_EXERCISE DETAILS_
Print the whole listing, character for character.

_EXERCISE MATERIAL_
Relaxed surfaces of Hg3Mo8Se16 (R-3m)

Miller indices refer to the conventional cell with roughly a = 6.6 Å, c = 47.9 Å. A slab's termination, or an adsorbate's site, needn't be the most stable one. Unless it was free, the lattice is the bulk crystal's, which may come from another functional.

A (0001) slab (Hg3Mo8Se16), relaxed in r2SCAN+rVV10:
27
Lattice="6.6019 0 0 -3.301 5.7174 0 0 0 27.3166" pbc="T T F"
Se 0 0 7.295
Se 3.301 0 7.296
Se -1.651 2.859 7.296
Se 1.651 2.859 7.296
Mo 1.652 0.954 8.953
Mo 4.95 0.954 8.953
Mo 0 3.812 8.952
Mo 3.301 3.81 8.953
Se 0 0 10.61
Se -1.65 2.859 10.615
Se 1.65 2.859 10.615
Se 0 5.716 10.615
Hg 1.65 0.953 13.658
Hg 4.951 0.953 13.658
Hg 3.301 3.812 13.658
Se 0 1.907 16.701
Se 3.301 1.906 16.707
Se -1.65 4.764 16.701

_RESPONSE TO THE EXERCISE_
Relaxed surfaces of Hg3Mo8Se16 (R-3m)

Miller indices refer to the conventional cell with roughly a = 6.6 Å, c = 47.9 Å. A slab's termination, or an adsorbate's site, needn't be the most stable one. Unless it was free, the lattice is the bulk crystal's, which may come from another functional.

A (0001) slab (Hg3Mo8Se16), relaxed in r2SCAN+rVV10:
27
Lattice="6.6019 0 0 -3.301 5.7174 0 0 0 27.3166" pbc="T T F"
Se 0 0 7.295
Se 3.301 0 7.296
Se -1.651 2.859 7.296
Se 1.651 2.859 7.296
Mo 1.652 0.954 8.953
Mo 4.95 0.954 8.953
Mo 0 3.812 8.952
Mo 3.301 3.81 8.953
Se 0 0 10.61
Se -1.65 2.859 10.615
Se 1.65 2.859 10.615
Se 0 5.716 10.615
Hg 1.65 0.953 13.658
Hg 4.951 0.953 13.658
Hg 3.301 3.812 13.658
Se 0 1.907 16.701
Se 3.301 1.906 16.707
Se -1.65 4.764 16.701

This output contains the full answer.